Once the line with "[HSE06-D3(BJ)//r2SCAN+rVV10] non-crystalline Ta₂O₅" is found in the entries below, print it and each following line exactly, stopping after the line with "[DD-PBE0 on HSE06"; print nothing else.

**Data**:
▬▬▬▬▬▬

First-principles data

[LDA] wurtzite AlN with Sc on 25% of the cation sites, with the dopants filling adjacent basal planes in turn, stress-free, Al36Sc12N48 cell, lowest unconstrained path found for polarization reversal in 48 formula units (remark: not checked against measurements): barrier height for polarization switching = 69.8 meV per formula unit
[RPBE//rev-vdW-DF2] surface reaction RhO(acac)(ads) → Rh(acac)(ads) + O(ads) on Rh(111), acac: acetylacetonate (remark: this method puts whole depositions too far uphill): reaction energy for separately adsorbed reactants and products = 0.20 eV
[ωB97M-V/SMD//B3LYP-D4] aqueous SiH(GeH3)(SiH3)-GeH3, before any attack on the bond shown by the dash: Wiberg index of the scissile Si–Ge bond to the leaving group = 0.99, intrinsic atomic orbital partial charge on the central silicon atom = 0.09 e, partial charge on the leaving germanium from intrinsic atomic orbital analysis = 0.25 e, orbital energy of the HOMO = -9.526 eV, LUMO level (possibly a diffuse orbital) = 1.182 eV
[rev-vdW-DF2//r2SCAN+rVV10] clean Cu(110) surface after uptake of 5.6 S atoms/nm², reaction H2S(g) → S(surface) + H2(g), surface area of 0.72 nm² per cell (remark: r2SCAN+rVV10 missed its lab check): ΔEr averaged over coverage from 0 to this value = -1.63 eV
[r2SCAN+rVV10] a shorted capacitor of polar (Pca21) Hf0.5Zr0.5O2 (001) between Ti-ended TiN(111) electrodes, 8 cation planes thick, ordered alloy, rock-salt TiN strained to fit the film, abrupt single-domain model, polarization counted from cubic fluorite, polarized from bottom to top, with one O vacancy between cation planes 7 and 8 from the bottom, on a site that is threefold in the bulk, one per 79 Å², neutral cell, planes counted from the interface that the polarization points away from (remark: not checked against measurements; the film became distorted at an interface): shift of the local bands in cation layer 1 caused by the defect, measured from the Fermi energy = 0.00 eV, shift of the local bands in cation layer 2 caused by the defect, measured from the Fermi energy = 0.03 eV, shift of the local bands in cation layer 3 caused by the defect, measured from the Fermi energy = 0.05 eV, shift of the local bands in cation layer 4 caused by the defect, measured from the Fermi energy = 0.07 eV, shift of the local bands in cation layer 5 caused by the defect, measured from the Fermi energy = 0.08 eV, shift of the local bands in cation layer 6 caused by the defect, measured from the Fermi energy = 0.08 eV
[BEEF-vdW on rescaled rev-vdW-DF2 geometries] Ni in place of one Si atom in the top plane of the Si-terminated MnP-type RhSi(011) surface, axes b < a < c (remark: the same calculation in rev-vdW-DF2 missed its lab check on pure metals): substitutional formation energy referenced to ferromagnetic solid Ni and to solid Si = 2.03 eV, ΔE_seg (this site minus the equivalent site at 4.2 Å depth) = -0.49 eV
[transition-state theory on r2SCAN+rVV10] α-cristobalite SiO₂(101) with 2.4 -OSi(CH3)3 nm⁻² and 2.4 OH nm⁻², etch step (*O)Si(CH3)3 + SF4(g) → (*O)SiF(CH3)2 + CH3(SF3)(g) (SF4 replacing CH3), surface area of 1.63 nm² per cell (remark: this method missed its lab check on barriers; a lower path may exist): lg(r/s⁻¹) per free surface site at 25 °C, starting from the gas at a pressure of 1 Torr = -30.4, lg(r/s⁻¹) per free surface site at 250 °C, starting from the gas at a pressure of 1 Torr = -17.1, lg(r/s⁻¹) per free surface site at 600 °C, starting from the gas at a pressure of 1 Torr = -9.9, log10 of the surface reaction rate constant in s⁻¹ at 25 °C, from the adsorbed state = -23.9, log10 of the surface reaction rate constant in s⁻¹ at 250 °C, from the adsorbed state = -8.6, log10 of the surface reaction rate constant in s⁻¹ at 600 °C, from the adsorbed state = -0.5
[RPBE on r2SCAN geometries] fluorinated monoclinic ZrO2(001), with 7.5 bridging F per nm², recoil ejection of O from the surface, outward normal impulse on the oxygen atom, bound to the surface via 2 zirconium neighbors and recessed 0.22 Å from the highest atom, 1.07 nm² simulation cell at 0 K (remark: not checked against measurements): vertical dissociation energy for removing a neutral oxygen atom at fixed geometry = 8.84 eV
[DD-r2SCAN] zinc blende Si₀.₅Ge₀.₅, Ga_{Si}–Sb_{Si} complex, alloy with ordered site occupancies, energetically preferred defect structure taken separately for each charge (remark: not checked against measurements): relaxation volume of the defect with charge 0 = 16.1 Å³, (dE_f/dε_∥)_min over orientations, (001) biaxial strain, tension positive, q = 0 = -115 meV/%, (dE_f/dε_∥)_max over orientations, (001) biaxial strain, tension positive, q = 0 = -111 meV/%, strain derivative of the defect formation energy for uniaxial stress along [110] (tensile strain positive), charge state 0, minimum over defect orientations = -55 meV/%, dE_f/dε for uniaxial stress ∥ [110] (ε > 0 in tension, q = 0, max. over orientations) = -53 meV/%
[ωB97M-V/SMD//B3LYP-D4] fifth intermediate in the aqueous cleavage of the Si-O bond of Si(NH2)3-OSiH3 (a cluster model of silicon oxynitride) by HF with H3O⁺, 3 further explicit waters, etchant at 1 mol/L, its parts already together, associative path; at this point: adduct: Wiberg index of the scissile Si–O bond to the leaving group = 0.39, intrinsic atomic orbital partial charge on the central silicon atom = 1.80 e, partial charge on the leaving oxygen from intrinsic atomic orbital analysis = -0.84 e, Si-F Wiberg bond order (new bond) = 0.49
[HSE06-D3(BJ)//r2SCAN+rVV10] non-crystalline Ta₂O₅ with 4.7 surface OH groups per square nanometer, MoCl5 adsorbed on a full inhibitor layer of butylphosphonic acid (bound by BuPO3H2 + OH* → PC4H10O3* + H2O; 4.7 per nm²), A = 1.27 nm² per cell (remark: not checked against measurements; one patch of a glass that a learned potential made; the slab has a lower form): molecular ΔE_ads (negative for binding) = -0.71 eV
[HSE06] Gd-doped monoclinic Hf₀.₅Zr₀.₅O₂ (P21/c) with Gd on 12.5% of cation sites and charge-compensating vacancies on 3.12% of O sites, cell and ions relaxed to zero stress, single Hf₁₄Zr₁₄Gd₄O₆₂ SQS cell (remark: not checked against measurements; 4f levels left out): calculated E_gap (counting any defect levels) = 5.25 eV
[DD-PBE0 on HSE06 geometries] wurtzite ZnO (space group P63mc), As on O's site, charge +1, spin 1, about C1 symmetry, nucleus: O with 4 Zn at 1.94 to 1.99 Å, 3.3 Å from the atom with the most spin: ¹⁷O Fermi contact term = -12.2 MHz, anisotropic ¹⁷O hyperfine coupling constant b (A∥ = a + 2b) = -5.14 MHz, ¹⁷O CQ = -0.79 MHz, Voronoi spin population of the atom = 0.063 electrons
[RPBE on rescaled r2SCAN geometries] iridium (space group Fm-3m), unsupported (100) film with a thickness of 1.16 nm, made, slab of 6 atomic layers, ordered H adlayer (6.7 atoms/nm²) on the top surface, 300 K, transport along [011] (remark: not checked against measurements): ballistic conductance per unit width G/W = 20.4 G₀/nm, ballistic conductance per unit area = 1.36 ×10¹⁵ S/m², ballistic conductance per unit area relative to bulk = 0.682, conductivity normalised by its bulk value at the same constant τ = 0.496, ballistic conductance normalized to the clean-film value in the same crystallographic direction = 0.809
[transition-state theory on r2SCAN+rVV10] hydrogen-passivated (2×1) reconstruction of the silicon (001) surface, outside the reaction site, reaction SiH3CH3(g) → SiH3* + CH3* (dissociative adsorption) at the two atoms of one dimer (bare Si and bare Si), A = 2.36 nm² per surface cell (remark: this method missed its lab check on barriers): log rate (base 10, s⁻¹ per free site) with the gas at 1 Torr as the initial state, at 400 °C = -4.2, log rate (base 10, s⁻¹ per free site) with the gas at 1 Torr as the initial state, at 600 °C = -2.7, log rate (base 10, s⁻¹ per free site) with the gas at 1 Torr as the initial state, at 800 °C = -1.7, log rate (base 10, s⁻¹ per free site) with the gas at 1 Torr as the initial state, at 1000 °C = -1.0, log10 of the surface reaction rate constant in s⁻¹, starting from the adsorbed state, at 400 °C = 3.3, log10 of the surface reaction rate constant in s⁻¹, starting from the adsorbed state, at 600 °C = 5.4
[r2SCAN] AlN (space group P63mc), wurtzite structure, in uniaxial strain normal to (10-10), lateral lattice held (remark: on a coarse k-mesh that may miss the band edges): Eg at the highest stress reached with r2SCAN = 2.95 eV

▬▬▬▬▬▬

**Solution to this problem**:
[HSE06-D3(BJ)//r2SCAN+rVV10] non-crystalline Ta₂O₅ with 4.7 surface OH groups per square nanometer, MoCl5 adsorbed on a full inhibitor layer of butylphosphonic acid (bound by BuPO3H2 + OH* → PC4H10O3* + H2O; 4.7 per nm²), A = 1.27 nm² per cell (remark: not checked against measurements; one patch of a glass that a learned potential made; the slab has a lower form): molecular ΔE_ads (negative for binding) = -0.71 eV
[HSE06] Gd-doped monoclinic Hf₀.₅Zr₀.₅O₂ (P21/c) with Gd on 12.5% of cation sites and charge-compensating vacancies on 3.12% of O sites, cell and ions relaxed to zero stress, single Hf₁₄Zr₁₄Gd₄O₆₂ SQS cell (remark: not checked against measurements; 4f levels left out): calculated E_gap (counting any defect levels) = 5.25 eV
[DD-PBE0 on HSE06 geometries] wurtzite ZnO (space group P63mc), As on O's site, charge +1, spin 1, about C1 symmetry, nucleus: O with 4 Zn at 1.94 to 1.99 Å, 3.3 Å from the atom with the most spin: ¹⁷O Fermi contact term = -12.2 MHz, anisotropic ¹⁷O hyperfine coupling constant b (A∥ = a + 2b) = -5.14 MHz, ¹⁷O CQ = -0.79 MHz, Voronoi spin population of the atom = 0.063 electrons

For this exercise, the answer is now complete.